### [PROBLEM TO SOLVE]
Type again, exactly, the lines below from the start through the line that includes "C_Q(¹⁷O) -3.78 MHz".

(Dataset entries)
━━━━━━━━━━━━━━━━━━━━━━━━━━━━━━
DFT results

Formula, Symmetry, Functional, Remark, Result
rhombohedral Sr2NiIrO6, R-3, r2SCAN+U, -, largest atomic moment 1.69 μB; magnetisation 0.00 T; lead of parallel spins over the best other order -12 meV per magnetic atom
cubic CaFe4Au3O12, Im-3, r2SCAN+U, -, largest atomic moment 3.92 μB; magnetisation 0.00 T; size of the spin polarisation at Fermi level 0.0 %; lead of parallel spins over the best other order -37 meV per magnetic atom
triclinic Na2Mn3O7, P-1, r2SCAN+U, the magnetic order is undecided, largest atomic moment 2.60 μB; magnetisation 0.76 T; lead of parallel spins over the best other order 0.0 meV per magnetic atom
tetragonal Mo2CrP, I-42m, DFT (PBE), -, largest atomic moment 0.81 μB; magnetisation 0.00 T; size of the spin polarisation at Fermi level 0.0 %; lead of parallel spins over the best other order -4 meV per magnetic atom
Simulation summary

crystal  system  method  remark  result
low-density SiO2 glass  reaction Si-O + HF → Si-F + H-O of one molecule with one Si-O bond, at the bond giving the lowest saddle point located  r2SCAN+rVV10  barely checked against measurements; the glass is a bond-switching model; probably about 0.2 eV too low, to judge by coupled cluster on molecules; the attacked bond doesn't fully break  E_a (from the molecule's lowest state next to the bond) 0.72 eV
am-InGaZnO4  O atom (bonded to 1 In, 1 Ga and 2 Zn; 3.02 Å from the defect) at an O vacancy (charge 0; the missing O was bonded to 1 In and 3 Zn; nearest metals Zn at 1.7 Å, Zn at 1.9 Å, In at 2.0 Å, Zn at 2.5 Å and Ga at 3.5 Å)  HSE06 on r2SCAN geometries  such values missed their lab check; a learned potential made the glass; it may ionize in a larger cell; the sign means little, as η is near 1  C_Q(¹⁷O) -3.78 MHz
P at the Σ5 (001) twist grain boundary in bcc Mo  substituting for Mo, 2.01 solute atoms per nm²  DFT (r2SCAN)  the solute changed the boundary's structure  minimum P-Mo internuclear distance 2.47 angstrom; q_Bader(P solute) -1.15 e; solute-induced expansion normal to the boundary (relative to the clean boundary) -0.04 angstrom
(2×1)-reconstructed Si(100) surface with each dimer atom capped by one Cl  surface Si atom (bonded to Cl and 2 Si, and to O of the adsorbate; 1.9 Å below the adsorbate-free surface's top heavy atom) beside reacted acetone (inserted into a surface Si-Si bond), adsorbed at a surface density of 0.85 × 10¹⁴ per cm²  HSE06 ΔSCF on r2SCAN+rVV10 geometries  other products may be lower  silicon 2p3/2 ionisation energy referred to the adsorbate-free surface's vacuum level after calibration against a single measured line 106.57 eV; Si 2p3/2 core-level shift with respect to the substrate line 1.50 eV
180° domain wall on the (010) plane of Pca2_1 HfO2  Pbca-like wall (tetragonal pattern reversed, polar layers in register), +2% biaxial strain across the polar axis  r2SCAN+rVV10  not checked against measurements  domain wall energy density 9.4 mJ/m²; barrier for the whole domain wall to move one step, with oxygen crossing the cation plane 257.8 mJ/m²; field that removes the barrier for the whole wall to move at 0 K (with oxygen crossing the cation plane) 15 MV/cm; wall polarization change ΔP, with oxygen crossing the cation layer 141.3 μC cm⁻²; domain-wall expansion (wall-normal) -4 pm
H-transfer step from adsorbed Ru(CH2CHCHCH2) to the Ru(0001) surface, Ru(CH2CHCHCH2)* → Ru(CH2CHCHCH)* + H*  -  optB88-vdW//rev-vdW-DF2  this method puts whole depositions too far uphill  reaction energy with each species adsorbed separately -0.22 eV
bare α-Al2O3(0001)  etch step HBr(g) → Br (on 1 Al) + H (on 1 O) (HBr splitting its H-Br bond, starting over Al and O), 1.37 nm² cell  r2SCAN+rVV10  -  zero-point contribution to the reaction energy, referenced to the separated reactants and taken to the product 0.18 eV
gaseous AlMe(acac)  name: (acetylacetonato)(methyl)aluminium  ωB97M-V//ωB97X-D3(BJ)  -  E(cation//cation) − E(cation//neutral) -1.22 eV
PBEsol predicts that Ba2O6TiZr in Amm2, orthorhombic (remark: doubtful) has a harmonic average of the effective mass of holes over crystal directions of 1.206 m_0.
PBEsol predicts that NaZnF3 in Pnma (+3% biaxial strain in the (001) plane, other dimensions held) (remark: doubtful) has a harmonic average of the effective mass of holes over crystal directions of 1.595 m_0.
DFT results

DFT-r2SCAN gives a Ga atom (bonded to 5 O and 1 H; to 5 O without the defect; 1.95 Å from the defect) at an O vacancy holding one H (charge -1; as H on metal; the missing O was bonded to 2 Ga and 2 Zn; nearest metals Zn at 2.0 Å, Ga at 2.0 Å, Zn at 2.0 Å, Ga at 2.4 Å and Zn at 3.3 Å) in amorphous InGaZnO4 (remark: such values missed their lab check; a learned potential made the glass; metals trap two of the electrons, and in HSE06 such forms are almost never as stable as charge +1) a ⁷¹Ga QCC (C_Q) of -18.5 MHz and a η<sub>Q</sub> of 0.69.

First-principles data

r²SCAN run on InPd₈Zn₂ [Immm] finished: Bader partial charge averaged over Pd sites = -0.23 e, Bader partial charge averaged over Zn sites = 0.51 e, Bader partial charge averaged over In sites = 0.85 e
r²SCAN run on Pd₄Pt₂Sr [I4/mmm] finished: Bader partial charge averaged over Sr sites = 1.39 e, Bader partial charge averaged over Pd sites = -0.17 e, Bader partial charge averaged over Pt sites = -0.35 e
r²SCAN run on Eu2Sn3O8 [C2/m] finished: Bader partial charge averaged over Eu sites = 1.73 e, Bader partial charge averaged over Sn sites = 2.45 e, Bader partial charge averaged over O sites = -1.35 e
r2SCAN+U+rVV10 run on F₃FeO [P-1] finished: Bader partial charge averaged over Fe sites = 2.16 e, Bader partial charge averaged over O sites = 0.00 e, Bader partial charge averaged over F sites = -0.72 e
r2SCAN+rVV10 run on Cl₄KRb₂Tl [P2/m] finished: Bader partial charge averaged over Rb sites = 0.85 e, Bader partial charge averaged over K sites = 0.86 e, Bader partial charge averaged over Tl sites = 0.72 e, Bader partial charge averaged over Cl sites = -0.82 e
r2SCAN+rVV10 run on NbBr2F2 [Immm] finished: Bader partial charge averaged over Nb sites = 2.22 e, Bader partial charge averaged over Br sites = -0.45 e, Bader partial charge averaged over F sites = -0.66 e
r2SCAN+rVV10 run on F₈OSb₂ [C2/m] finished: Bader partial charge averaged over Sb sites = 3.36 e, Bader partial charge averaged over O sites = -1.27 e, Bader partial charge averaged over F sites = -0.68 e
r²SCAN run on C₂Nb₄SiSn [P-6m2] finished: Bader partial charge averaged over Nb sites = 1.32 e, Bader partial charge averaged over Sn sites = -0.66 e, Bader partial charge averaged over Si sites = -0.91 e, Bader partial charge averaged over C sites = -1.85 e
r²SCAN run on TiNiPt2 [I4/mmm] finished: Bader partial charge averaged over Ti sites = 1.64 e, Bader partial charge averaged over Ni sites = 0.04 e, Bader partial charge averaged over Pt sites = -0.84 e
r²SCAN run on Ba₂O₄Y [I4/mmm] finished: Bader partial charge averaged over Ba sites = 1.55 e, Bader partial charge averaged over Y sites = 2.15 e, Bader partial charge averaged over O sites = -1.32 e
r²SCAN run on Ti4In2CN [P-3m1] finished: Bader partial charge averaged over Ti sites = 1.45 e, Bader partial charge averaged over In sites = -0.85 e, Bader partial charge averaged over C sites = -2.12 e, Bader partial charge averaged over N sites = -1.97 e
r2SCAN+rVV10 run on Mo₂Se₄Te₂W [P3m1] finished: Bader partial charge averaged over W sites = 1.19 e, Bader partial charge averaged over Mo sites = 0.85 e, Bader partial charge averaged over Te sites = -0.30 e, Bader partial charge averaged over Se sites = -0.57 e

HfAgSn2 in P4/mmm, No. 123
functional: PET-OMAD-S (machine-learned potential)
remark: without LO-TO splitting
highest-frequency Γ mode without LO–TO splitting: 165 cm-1

BaCaCdTe3 in Cmcm, No. 63
functional: GGA-PBEsol
heat of formation: -1.3 eV/atom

| Formula | Space group | System | experiment | Method | Remark | Electron-phonon coupling constant λ |
|---|---|---|---|---|---|---|
| CaIn | I4/mmm | - | - | linear response in r²SCAN | - | 0.33 |
| Ti₂N | P4/nmm | spin-orbit: if heavy | - | linear response in r²SCAN | - | 0.36 |
| hcp Cd | - | - | electron–phonon coupling constant 0.38 (hcp) | linear response in PBEsol | relaxed again to a c axis 6% shorter than its try's | 0.42 |
| Sc₈InS₄ | I4/m | - | - | linear response in r²SCAN | - | 0.17 |
| La₄Ge₂Cl₃ | P3̄m1 | - | - | linear response in r²SCAN | - | 0.30 |
| InTi₄N₃ | P6₃/mmc | - | - | linear response in r²SCAN | - | 0.20 |
| BaNb₇O₉ | P4/mmm | - | - | linear response in r²SCAN | - | 0.30 |
| ScZr2N3 | Immm | - | - | linear response in PBEsol | - | 0.47 |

First-principles data

1. N occupying the oxygen site in underdense a-InGaZnO$_4$ (ρ = 4.75 g cm⁻³), O site with Ga–O = 1.80 Å and Zn–O = 1.91, 2.10 Å before defect formation: DFT-HSE06 (remark: a learned potential made the glass; not checked against measurements, and a related check on crystals missed; one site in one model) ΔE$_{rxn}$ of O vacancy filling (½N$_2$ reference, charge 0 → -1, E$_F$ = E$_C$, negative when favored) 0.69 eV, ΔE$_{rxn}$ of O vacancy filling (½N$_2$ reference, charge +2 → -1, E$_F$ = E$_C$, negative when favored) -1.37 eV
2. α-cristobalite SiO2(101) with 4.9 single silanols per nm², reaction O-AlMe2* + H2O → O-AlMe(OH)* + CH4 (co-reactant's ligand exchange; following O-H* + AlMe3 → O-AlMe2* + CH4; the grafted Al is bonded to one O and one OH of the surface), 1.63 nm² cell: RPBE//r2SCAN+rVV10 (remark: r2SCAN+rVV10 missed its lab check on barriers) surface reaction barrier from the adsorbed reactant, E$_{act}$ 0.90 eV, E$_{TS}$ relative to separated reactants 0.17 eV, activation energy of the reverse reaction starting from the adsorbed products 1.21 eV
3. single Mn adatom on the Ru(0001) surface: r2SCAN+rVV10 d$_{min}$(adatom–Ru) at the saddle point of the lowest-energy hopping path 2.48 Å, saddle-point height over the outermost atom of the clean surface, lowest-energy hopping path 2.04 Å, Bader charge at the saddle point for the most favorable hop 0.60 e, adatom spin moment magnitude (Hirshfeld) at the lowest-barrier hopping saddle point 4.55 μB
4. bare monoclinic HfO2(001), surface Hf atom (bonded to 5 O, and to N of the adsorbate; 0.8 Å below the adsorbate-free surface's top heavy atom) beside intact adsorbed aniline, coverage 0.95 per nm²: PBEsol ΔSCF on r2SCAN+rVV10 geometries (remark: its lab check passed, but had no case like this; the surface is metastable, as it has a lower form; its calibration, in a metal, may not carry over; less sure for a transition metal in a compound) Hf 4f7/2 binding energy (referenced to the vacuum level of the adsorbate-free surface, calibrated to one measured line) 21.71 eV
5. Si(100)-(2×1) with the dangling bond of every dimer atom saturated by one F, surface Si atom (bonded to 3 Si, and to Cl of the adsorbate; 1.5 Å below the adsorbate-free surface's top heavy atom) beside reacted HfCl4 (split into Cl3FHf (with F from the slab, on F) and Cl (on Si)), coverage 0.85 × 10¹⁴ cm⁻²: HSE06 ΔSCF on r2SCAN+rVV10 geometries (remark: its lab check passed, but had no case like this; other products may be lower) Si 2p3/2 binding energy (referenced to the vacuum level of the adsorbate-free surface, calibrated to one measured line) 106.53 eV, ΔE$_B$(Si 2p3/2) relative to the substrate line 0.81 eV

Computed values

| Formula | Space group | Case | Method | Remark | Result |
|---|---|---|---|---|---|
| ordered Ge₀.₁₂₅Si₀.₈₇₅C | R3m | - | PET-OMAD-S (machine-learned potential) | - | formation energy per atom -0.18 eV per atom |
| Y2ScGaO6 | R3 | - | DFT-r2SCAN | - | conduction-band effective mass 0.53 m_e |
| Sc2GaN3 | I4/mmm | - | WC | - | conduction-band effective mass 0.24 m_e |
| Al4PAs2Sb | Amm2 | - | DFT-PBE | - | harmonic mean of the directional hole effective masses 0.230 m_e |
| Sr2ZrRuO6 | C2/m | -2.4% uniaxial strain along [001], other dimensions held | WC | - | magnetic moment per atom 0.20 Bohr magnetons per atom |
| CdHg₂SeTe₂ | P3m1 | +3.6% shear, axes [1-100] and [11-20] | PET-OMAD-S+D3(BJ) (machine-learned potential) | - | E_strain 1.701 meV atom⁻¹; shearing stress (τ) 0.510 GPa |
| Ge5Si3 | P3m1 | - | PBE+SOC | - | calculated band gap Eg 0.32 eV |
| AuAg₄ | Ccce | in the unit cell of AuSn₄ | DFT-PBEsol | doubtful: a control may not isolate what it is meant to, or may not be quite as described | density of states N(E) averaged over approximately EF ± 0.2 eV 0.333 states/eV per atom |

According to transition-state theory on rev-vdW-DF2//r2SCAN+rVV10 (no better than guessing on published processes), the initial uptake of RuO4 after the inhibitor ethanethiol (100 Pa; a full layer wherever it stays) on bare TiN(100) surface relative to an amorphous Si3N4 surface with NH2 and NH densities of 4.3 and 4.3 nm⁻² (precursor gas at 10 Pa) (remark: this method missed its lab check on sticking probabilities; first steps on ideal surfaces, not a film's selectivity; one patch of a glass that a learned potential made; the limits are for a further step that takes 1 s or no time; the slab has a lower form; this approach missed its lab check on selectivity; uptake on TiN(100) is rough) has a lower limit of log10 of the uptake rate on TiN(100) over that on Si3N4 at 350 °C of 7.8 and an upper bound of the log10 uptake-rate ratio of TiN(100) to Si3N4 at 350 °C of 10.1.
Simulation summary

PET-OMat-S (machine-learned potential) predicts that Y2SiWO8 (I-4) (uniaxial [001] strain of +1%) has a V/N of 12.0 Å^3/atom.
━━━━━━━━━━━━━━━━━━━━━━━━━━━━━━
### [COMPLETED TASK]
DFT results

Formula, Symmetry, Functional, Remark, Result
rhombohedral Sr2NiIrO6, R-3, r2SCAN+U, -, largest atomic moment 1.69 μB; magnetisation 0.00 T; lead of parallel spins over the best other order -12 meV per magnetic atom
cubic CaFe4Au3O12, Im-3, r2SCAN+U, -, largest atomic moment 3.92 μB; magnetisation 0.00 T; size of the spin polarisation at Fermi level 0.0 %; lead of parallel spins over the best other order -37 meV per magnetic atom
triclinic Na2Mn3O7, P-1, r2SCAN+U, the magnetic order is undecided, largest atomic moment 2.60 μB; magnetisation 0.76 T; lead of parallel spins over the best other order 0.0 meV per magnetic atom
tetragonal Mo2CrP, I-42m, DFT (PBE), -, largest atomic moment 0.81 μB; magnetisation 0.00 T; size of the spin polarisation at Fermi level 0.0 %; lead of parallel spins over the best other order -4 meV per magnetic atom
Simulation summary

crystal  system  method  remark  result
low-density SiO2 glass  reaction Si-O + HF → Si-F + H-O of one molecule with one Si-O bond, at the bond giving the lowest saddle point located  r2SCAN+rVV10  barely checked against measurements; the glass is a bond-switching model; probably about 0.2 eV too low, to judge by coupled cluster on molecules; the attacked bond doesn't fully break  E_a (from the molecule's lowest state next to the bond) 0.72 eV
am-InGaZnO4  O atom (bonded to 1 In, 1 Ga and 2 Zn; 3.02 Å from the defect) at an O vacancy (charge 0; the missing O was bonded to 1 In and 3 Zn; nearest metals Zn at 1.7 Å, Zn at 1.9 Å, In at 2.0 Å, Zn at 2.5 Å and Ga at 3.5 Å)  HSE06 on r2SCAN geometries  such values missed their lab check; a learned potential made the glass; it may ionize in a larger cell; the sign means little, as η is near 1  C_Q(¹⁷O) -3.78 MHz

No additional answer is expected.